Your objective:
When you reach the line containing "formation energy: -1.99 eV atom⁻¹" in the entries below, start writing out each line exactly, and stop after the line containing "ML estimates for".

Saved entries:
A fitted model's guesses for real and hypothetical materials (not first-principles results)

an ML model of the study of a defect (r²SCAN+rVV10, against HSE06's band edges) gives interstitial Ni in HfOS (P4/nmm) (remark: further charges may be stable) a defect's formation energy in mid-gap, under the growth that favours it of 2.8 eV.
an ML model of the study of a defect (r²SCAN+rVV10, against HSE06's band edges) gives Be on Al's site in InAlN2 (Pmc21) (remark: further charges may be stable) a defect's formation energy in mid-gap, under the growth that favours it of 1.9 eV.
ML-r²SCAN with HSE06 band edges gives a Ni-on-Si substitution (NiSi) in SrCaSi (Pnma) (growth conditions giving the lowest defect formation energy) (remark: further charges may be stable) a formation energy with Fermi level in mid gap of 1.4 eV.
ML-r²SCAN+rVV10 with HSE06 band edges predicts that a N-on-Se substitution (NSe) in In₆Se₇ (P2₁/m) (growth conditions giving the lowest defect formation energy) (remark: further charges may be stable) has a formation energy with Fermi level in mid gap of 2.4 eV.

A fitted model's guesses for real and hypothetical materials:

ML-DFT-HSE06 run on Na₂In₃Si₂Sb (space group Imm2) finished: estimated band gap = 0.5 eV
{"formula": "a-SiO2/a-HfO2 (oxide layer: 75% W + 25% Sc)", "xc": "ML-r2SCAN meta-GGA", "remark": "a learned potential made the glass; this method failed a lab check; the HfO2 is largely crystalline", "threshold voltage shift ΔVth [V]": -0.156}
{"formula": "Sr3NiSb2O9", "sg": "P-3m1, No. 164", "xc": "ML-HSE06 hybrid DFT", "ε∞": 3.88}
# Estimates from a network trained on simulations for possibly hypothetical materials

Task: estimate the ML-r²SCAN result for orthorhombic Cr4B2Rh3Se6 [Fdd2, orthorhombic].
Answer: bulk modulus 88 GPa

Q: What does ML-r²SCAN give for K2Cr2P2Se2S7 [P-1]?
A: The bulk modulus is 19.6 GPa.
Pnma HfSi (001)/Ibam SiS2 (010)
functional: ML-r2SCAN+rVV10
remark: this method failed a lab check
separation work: 0.58 J m⁻²

amorphous Al2O3/largely disordered Zr3Pd interface
functional: ML-r²SCAN
remark: a learned potential made the glass; this method failed a lab check
effective workfunction Φ_eff: 3.65 eV

amorphous Nb54Ti23Ta14Ba9 oxide
functional: ML-r2SCAN+rVV10
remark: a learned potential made the glass
formation energy per atom: -3.03 eV atom⁻¹

CuCrTe2 [R3m, rhombohedral], (11-20)-oriented surface
functional: ML-r²SCAN
surface energy σ: 0.51 J m⁻²

GeAs3S6 [R3, rhombohedral]
functional: ML-r²SCAN
Drude plasma frequency: 1.49 eV

Pm-3m SrTl(110) on 6H SiC(0001)B
functional: ML-r2SCAN+rVV10
remark: this method failed a lab check
separation work: 2.39 J m⁻²

La6YSc4IrRh7 [P2/m]
functional: ML-r²SCAN
predicted band gap: 0.00 eV

P-3m1 Sb2Te(0001) on P63/mmc GaS(0001)
functional: ML-r2SCAN+rVV10 with HSE06 band edges
remark: this method failed a lab check
n-type Schottky barrier height: 0.56 eV

Pca21 Bi2MoO6 (110)/P63/mmc InSe (0001) junction
functional: ML-r2SCAN+rVV10 with HSE06 band edges
valence band offset of the film with respect to the substrate: -1.16 eV

ZrNi2Ga on a GaAs (110) substrate
functional: ML-r²SCAN
interfacial energy σ: 0.52 J m⁻²

BaCaZr2O6 [Pmc21]
functional: ML-r2SCAN, quasi-harmonic to first order
average linear CTE at 300 K (r2SCAN): 8.7 ×10⁻⁶ K⁻¹

BPtSn2 [P4mm]
functional: ML-r²SCAN
Drude plasma frequency: 5.57 eV

Fd-3m TiW (110) [bcc (110)]/C2/m HgCdO2 (100) stack
functional: ML-r2SCAN+rVV10 with HSE06 band edges
remark: this method failed a lab check
n-type Schottky barrier height: -0.05 eV

Bi4Nb2O11 [Pmm2, orthorhombic]
functional: ML-r²SCAN
formation energy: -1.99 eV atom⁻¹

Ti4V2C3As3 [C2/c, monoclinic], (001)-oriented surface
functional: ML-RPBE
DFT-RPBE CO adsorption energy: -1.40 eV

amorphous Sb16Si6Te56S22
functional: an ML model of a learned potential
density (d): 5.02 g cm⁻³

Properties predicted by machine learning for possibly hypothetical materials (not simulated directly):

1. Bi$_3$Sc$_2$TbI$_{18}$ (C2, No. 5): ML-r2SCAN+rVV10 bulk modulus 11.5 GPa
2. WSrON$_2$ (P3$_2$21, No. 154): ML-r2SCAN meta-GGA bulk modulus 140 GPa
3. Th$_4$C$_2$O (C2/m, No. 12): ML-r2SCAN meta-GGA bulk modulus 103 GPa
4. In$_8$Au$_3$Y$_3$ (C2/m, No. 12): ML-r2SCAN meta-GGA bulk modulus 75 GPa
ML estimates for possibly hypothetical materials

Q: What does ML-r2SCAN+rVV10 with HSE06 band edges give for orthorhombic YGe3 (001) on a cubic AlSb (110) substrate (remark: this method failed a lab check)?
A: The Ec − EF at the interface is 1.0 eV.

Q: What does ML-r²SCAN give for Si26.5Ti7.9O59N6.6 glass (remark: a learned potential made the glass)?
A: The predicted gap with tail states is 2.5 eV.

Q: What does ML-r2SCAN on a learned potential's paths give for Mg(i) diffusion in Mg8Zn2Ni7 in No. 25 (path: the easiest)?
A: The migration energy barrier is 0.3 eV.

Task: estimate the ML-r²SCAN result for a TaIr3/GaAs (110) Schottky junction.
Answer: areal energy density of the interface 1.3 J/m²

Learned estimates of DFT results for known or invented materials:

* crystalline Ir$_{3}$Os/a-Al$_{2}$O$_{3}$ interface: ML-r²SCAN (remark: a learned potential made the glass; this method failed a lab check) effective work function 5.32 eV
* crystalline Ta$_{3}$Ru/a-Al$_{2}$O$_{3}$ interface, with 7 interfacial O atoms per nm²: ML-r²SCAN (remark: a learned potential made the glass; this method failed a lab check) effective work function 4.35 eV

Estimates, from a fitted model

ML-estimated static relative permittivity
TbTlS2 = 23.3
Sr5Ta0.9Nb3.1O15 = 40.4
Te4CuBi2 = 71
AgCl₂K₅O₁₂S₄ = 6.2
Nb₃YO₆F₆ = 21.9
ZnGd₂Ba₂Si₄O₁₄ = 10.1
Cd₀.₈Fe₀.₂Te = 11.5
Zr₀.₇₅Ti₀.₂₅SiO₄ = 13.7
orthorhombic CaSb2O4 (space group Pbcm), V_Sb (q = 0), Sb-rich
functional: ML-r2SCAN meta-GGA
formation enthalpy: 5.14 eV

trigonal K2HfF6 (space group P-3m1)
functional: ML-r2SCAN meta-GGA
high-frequency dielectric constant ε∞: 2.11

bilayer Ti5P2Te4
functional: ML-r²SCAN+rVV10
remark: this method failed a lab check
energy per unit area required to separate the layers: 0.379 J m-2

film of ThTe (111) on AlInAs2 (001) [zincblende (100)]
functional: ML-r²SCAN+rVV10 with HSE06 band edges
remark: this method failed a lab check
n-SBH: 0.44 eV

tetragonal BaLa4Cu3Si6Pd2 (space group P4/mmm)
functional: ML-HSE06 hybrid DFT
predicted bandgap: 0.00 eV

interface between Ni (111) and orthorhombic perovskite-structured CaTiO3 (001)
functional: ML-r²SCAN+rVV10 with HSE06 band edges
n-SBH: 0.29 eV

Fm-3m SrO(100) on P-1 CaGe2O5(10-1), fit 3
functional: ML-r²SCAN+rVV10
remark: this method failed a lab check
work per unit area to separate the interface into two free surfaces: 1.20 J m-2

P63/mmc AuSn(10-10) on Fm-3m SrO(100)
functional: ML-r²SCAN+rVV10 with HSE06 band edges
remark: this method failed a lab check
n-SBH: 2.15 eV

Ta3Mn8AlHgAu7 (space group P4/mmm), (110) surface
functional: an ML model of the study of adsorption in HSE06 (starting from r²SCAN's structures)
oxygen adsorption energy calculated with the HSE06 hybrid functional: -1.54 eV

trigonal ScCrSbO6 (space group P-31c)
functional: ML-HSE06 hybrid DFT
predicted bandgap: 2.12 eV

MnZrTe2 (space group P21/c)
functional: ML-r²SCAN+rVV10
ΔHf: -0.75 eV atom⁻¹

WMo2O8 (space group C2/m)
functional: ML-r²SCAN+U+rVV10
ΔHf: -1.95 eV atom⁻¹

Result of this task:
formation energy: -1.99 eV atom⁻¹

Ti4V2C3As3 [C2/c, monoclinic], (001)-oriented surface
functional: ML-RPBE
DFT-RPBE CO adsorption energy: -1.40 eV

amorphous Sb16Si6Te56S22
functional: an ML model of a learned potential
density (d): 5.02 g cm⁻³

Properties predicted by machine learning for possibly hypothetical materials (not simulated directly):

1. Bi$_3$Sc$_2$TbI$_{18}$ (C2, No. 5): ML-r2SCAN+rVV10 bulk modulus 11.5 GPa
2. WSrON$_2$ (P3$_2$21, No. 154): ML-r2SCAN meta-GGA bulk modulus 140 GPa
3. Th$_4$C$_2$O (C2/m, No. 12): ML-r2SCAN meta-GGA bulk modulus 103 GPa
4. In$_8$Au$_3$Y$_3$ (C2/m, No. 12): ML-r2SCAN meta-GGA bulk modulus 75 GPa
ML estimates for possibly hypothetical materials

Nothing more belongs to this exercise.